* Task description: Copy the data below exactly.

═══ Records to process

Properties predicted by machine learning (not first-principles results)

With ML-RPBE, we obtain for a (010) slab of Ca3Zr6Si2Ni (Cmcm, no. 63) a N adsorption energy (RPBE) of -1.42 eV.
Calculations on a (111) slab of L12 WCo3 with ML-BEEF-vdW, on RPBE's structures yield a ΔE_ads of H* (DFT, BEEF-vdW) of -0.66 eV.
Calculations on a (001) slab of Hf5Sn3O (P4_2/mnm, no. 136) with ML-r²SCAN yield an energy of fluorine adsorption with the regularized-restored SCAN (r²SCAN) functional of -2.40 eV.
With ML-RPBE, we obtain for the (10-10) surface of Fe3As (P63/mmc) a HCOO adsorption energy (RPBE) of -0.85 eV.
Calculations on the (110) surface of Sr2InTaS6 (Fm-3m) with ML-RPBE yield an O adsorption energy (RPBE) of 0.93 eV.
Calculations on the (201) surface of Eu2YbTaO6 (C2/m) with ML-RPBE yield a C adsorption energy (RPBE) of 3.97 eV.
Calculations on the (101) surface of SrNiAu2 (P4/nmm) with an ML model of the study of adsorption in HSE06+D4 (starting from r2SCAN's structures) yield an O adsorption energy (HSE06+D4) of 0.00 eV.
With ML-r²SCAN, we obtain for a (001) slab of tungsten disilicide (Pnma, no. 62) an energy of oxygen adsorption with the regularized-restored SCAN (r²SCAN) functional of -1.01 eV.
Calculations on a (10-12) slab of Ti2AlC (P6_3/mmc, no. 194) with an ML model of the study of adsorption in HSE06+D4 (starting from r2SCAN's structures) yield a H adsorption energy (HSE06+D4) of -1.45 eV.
With an ML model of the study of adsorption in HSE06 (starting from r2SCAN's structures), we obtain for a (100) slab of Ti7MoP8 (Fm-3m, no. 225) a fluorine adsorption energy calculated with the HSE06 hybrid functional of -0.96 eV.
Calculations on a (10-1) slab of Zr7Ta8WC16 (P-1, no. 2) with ML-RPBE yield an OH adsorption energy (RPBE) of -0.59 eV.
With ML-RPBE, we obtain for the (010) surface of Ba8Sr2Au (C2/m) a CO adsorption energy (RPBE) of -1.21 eV.
Calculations on a (100) slab of MgSb2S4 (Fd-3m, no. 227) with an ML model of the study of adsorption in HSE06 (starting from r2SCAN+rVV10's structures) yield a sulfur adsorption energy calculated with the HSE06 hybrid functional of 0.78 eV.
Calculations on a (111) slab of dititanium nitride (P4_2/mnm, no. 136) with ML-RPBE yield a CO adsorption energy (RPBE) of -2.96 eV.
Calculations on a (100) slab of ScRhSi2 (Pnma, no. 62) with ML-RPBE yield a C adsorption energy (RPBE) of 2.17 eV.
Calculations on a (10-10) slab of Y5Pb3Si (P6_3/mcm, no. 193) with ML-RPBE yield a H adsorption energy (RPBE) of -0.72 eV.
With an ML model of the study of adsorption in HSE06 (starting from r2SCAN's structures), we obtain for a (010) slab of barium metavanadate (Pbam, no. 55) a hydrogen adsorption energy calculated with the HSE06 hybrid functional of -0.45 eV.
Calculations on the (001) surface of CoTiAu2 (P-1) with ML-RPBE yield a C adsorption energy (RPBE) of 3.84 eV.
Calculations on a (11-20) slab of Cu4Ti7S16 (R3m, no. 160) with ML-r²SCAN yield a r2SCAN Ead(CO) of -0.99 eV.
With an ML model of the study of adsorption in HSE06 (starting from r2SCAN's structures), we obtain for the (001) surface of LiGa(CN2)2 (Pbcn) a hydrogen adsorption energy calculated with the HSE06 hybrid functional of 0.82 eV.
Calculations on a (103) slab of TaRh3Ni2 (P4/mmm, no. 123) with an ML model of the study of adsorption in HSE06+D4 (starting from r2SCAN's structures) yield a S adsorption energy (HSE06+D4) of -2.88 eV.
Calculations on a (310) slab of Sc2Ni2Bi (P4/mbm, no. 127) with an ML model of the study of adsorption in HSE06+D4 (starting from r2SCAN's structures) yield a H adsorption energy (HSE06+D4) of -0.95 eV.
With ML-r²SCAN, we obtain for a (211) slab of Ti2Ru5AlB2 (P4/mbm, no. 127) an energy of hydrogen adsorption with the regularized-restored SCAN (r²SCAN) functional of -1.04 eV.
Calculations on a (001) slab of T2-phase Nb5GeB2 with ML-r²SCAN yield a r2SCAN Ead(NH3) of -1.45 eV.
Calculations on a (10-10) slab of Cu3Ni10Pd3 (R3, no. 146) with an ML model of the study of adsorption in HSE06+D4 (starting from r2SCAN's structures) yield an OH adsorption energy (HSE06+D4) of -0.41 eV.
With ML-r²SCAN, we obtain for a (100) slab of Ni2AlO4 (Fd-3m, no. 227) an energy of sulfur adsorption with the regularized-restored SCAN (r²SCAN) functional of -0.05 eV.
Calculations on a (101) slab of kotoite-type magnesium orthoborate with an ML model of the study of adsorption in HSE06+D4 (starting from r2SCAN's structures) yield a CO adsorption energy (HSE06+D4) of -0.34 eV.
With an ML model of the study of adsorption in HSE06 (starting from r2SCAN's structures), we obtain for a (01-1) slab of Li2MgSnSe4 (P1, no. 1) an oxygen adsorption energy calculated with the HSE06 hybrid functional of 1.41 eV.
With ML-RPBE, we obtain for a (001) slab of Li2CdZnGeO5 (P2_1, no. 4) a S adsorption energy (RPBE) of 1.04 eV.
Calculations on a (0001) slab of Sr2Zn6In (P-3m1, no. 164) with an ML model of the study of adsorption in HSE06+D4 (starting from r2SCAN's structures) yield a H adsorption energy (HSE06+D4) of -0.13 eV.
With an ML model of the study of adsorption in HSE06 (starting from r2SCAN's structures), we obtain for a (11-20) slab of Ga3Ge3IrPt4Rh (R3m, no. 160) a CO adsorption energy (HSE06) of -1.68 eV.
Calculations on the (110) surface of SrTe (F-43m) with ML-r²SCAN yield an energy of hydrogen adsorption with the regularized-restored SCAN (r²SCAN) functional of 1.34 eV.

══════

* Reply to the task:
Properties predicted by machine learning (not first-principles results)

With ML-RPBE, we obtain for a (010) slab of Ca3Zr6Si2Ni (Cmcm, no. 63) a N adsorption energy (RPBE) of -1.42 eV.
Calculations on a (111) slab of L12 WCo3 with ML-BEEF-vdW, on RPBE's structures yield a ΔE_ads of H* (DFT, BEEF-vdW) of -0.66 eV.
Calculations on a (001) slab of Hf5Sn3O (P4_2/mnm, no. 136) with ML-r²SCAN yield an energy of fluorine adsorption with the regularized-restored SCAN (r²SCAN) functional of -2.40 eV.
With ML-RPBE, we obtain for the (10-10) surface of Fe3As (P63/mmc) a HCOO adsorption energy (RPBE) of -0.85 eV.
Calculations on the (110) surface of Sr2InTaS6 (Fm-3m) with ML-RPBE yield an O adsorption energy (RPBE) of 0.93 eV.
Calculations on the (201) surface of Eu2YbTaO6 (C2/m) with ML-RPBE yield a C adsorption energy (RPBE) of 3.97 eV.
Calculations on the (101) surface of SrNiAu2 (P4/nmm) with an ML model of the study of adsorption in HSE06+D4 (starting from r2SCAN's structures) yield an O adsorption energy (HSE06+D4) of 0.00 eV.
With ML-r²SCAN, we obtain for a (001) slab of tungsten disilicide (Pnma, no. 62) an energy of oxygen adsorption with the regularized-restored SCAN (r²SCAN) functional of -1.01 eV.
Calculations on a (10-12) slab of Ti2AlC (P6_3/mmc, no. 194) with an ML model of the study of adsorption in HSE06+D4 (starting from r2SCAN's structures) yield a H adsorption energy (HSE06+D4) of -1.45 eV.
With an ML model of the study of adsorption in HSE06 (starting from r2SCAN's structures), we obtain for a (100) slab of Ti7MoP8 (Fm-3m, no. 225) a fluorine adsorption energy calculated with the HSE06 hybrid functional of -0.96 eV.
Calculations on a (10-1) slab of Zr7Ta8WC16 (P-1, no. 2) with ML-RPBE yield an OH adsorption energy (RPBE) of -0.59 eV.
With ML-RPBE, we obtain for the (010) surface of Ba8Sr2Au (C2/m) a CO adsorption energy (RPBE) of -1.21 eV.
Calculations on a (100) slab of MgSb2S4 (Fd-3m, no. 227) with an ML model of the study of adsorption in HSE06 (starting from r2SCAN+rVV10's structures) yield a sulfur adsorption energy calculated with the HSE06 hybrid functional of 0.78 eV.
Calculations on a (111) slab of dititanium nitride (P4_2/mnm, no. 136) with ML-RPBE yield a CO adsorption energy (RPBE) of -2.96 eV.
Calculations on a (100) slab of ScRhSi2 (Pnma, no. 62) with ML-RPBE yield a C adsorption energy (RPBE) of 2.17 eV.
Calculations on a (10-10) slab of Y5Pb3Si (P6_3/mcm, no. 193) with ML-RPBE yield a H adsorption energy (RPBE) of -0.72 eV.
With an ML model of the study of adsorption in HSE06 (starting from r2SCAN's structures), we obtain for a (010) slab of barium metavanadate (Pbam, no. 55) a hydrogen adsorption energy calculated with the HSE06 hybrid functional of -0.45 eV.
Calculations on the (001) surface of CoTiAu2 (P-1) with ML-RPBE yield a C adsorption energy (RPBE) of 3.84 eV.
Calculations on a (11-20) slab of Cu4Ti7S16 (R3m, no. 160) with ML-r²SCAN yield a r2SCAN Ead(CO) of -0.99 eV.
With an ML model of the study of adsorption in HSE06 (starting from r2SCAN's structures), we obtain for the (001) surface of LiGa(CN2)2 (Pbcn) a hydrogen adsorption energy calculated with the HSE06 hybrid functional of 0.82 eV.
Calculations on a (103) slab of TaRh3Ni2 (P4/mmm, no. 123) with an ML model of the study of adsorption in HSE06+D4 (starting from r2SCAN's structures) yield a S adsorption energy (HSE06+D4) of -2.88 eV.
Calculations on a (310) slab of Sc2Ni2Bi (P4/mbm, no. 127) with an ML model of the study of adsorption in HSE06+D4 (starting from r2SCAN's structures) yield a H adsorption energy (HSE06+D4) of -0.95 eV.
With ML-r²SCAN, we obtain for a (211) slab of Ti2Ru5AlB2 (P4/mbm, no. 127) an energy of hydrogen adsorption with the regularized-restored SCAN (r²SCAN) functional of -1.04 eV.
Calculations on a (001) slab of T2-phase Nb5GeB2 with ML-r²SCAN yield a r2SCAN Ead(NH3) of -1.45 eV.
Calculations on a (10-10) slab of Cu3Ni10Pd3 (R3, no. 146) with an ML model of the study of adsorption in HSE06+D4 (starting from r2SCAN's structures) yield an OH adsorption energy (HSE06+D4) of -0.41 eV.
With ML-r²SCAN, we obtain for a (100) slab of Ni2AlO4 (Fd-3m, no. 227) an energy of sulfur adsorption with the regularized-restored SCAN (r²SCAN) functional of -0.05 eV.
Calculations on a (101) slab of kotoite-type magnesium orthoborate with an ML model of the study of adsorption in HSE06+D4 (starting from r2SCAN's structures) yield a CO adsorption energy (HSE06+D4) of -0.34 eV.
With an ML model of the study of adsorption in HSE06 (starting from r2SCAN's structures), we obtain for a (01-1) slab of Li2MgSnSe4 (P1, no. 1) an oxygen adsorption energy calculated with the HSE06 hybrid functional of 1.41 eV.
With ML-RPBE, we obtain for a (001) slab of Li2CdZnGeO5 (P2_1, no. 4) a S adsorption energy (RPBE) of 1.04 eV.
Calculations on a (0001) slab of Sr2Zn6In (P-3m1, no. 164) with an ML model of the study of adsorption in HSE06+D4 (starting from r2SCAN's structures) yield a H adsorption energy (HSE06+D4) of -0.13 eV.
With an ML model of the study of adsorption in HSE06 (starting from r2SCAN's structures), we obtain for a (11-20) slab of Ga3Ge3IrPt4Rh (R3m, no. 160) a CO adsorption energy (HSE06) of -1.68 eV.
Calculations on the (110) surface of SrTe (F-43m) with ML-r²SCAN yield an energy of hydrogen adsorption with the regularized-restored SCAN (r²SCAN) functional of 1.34 eV.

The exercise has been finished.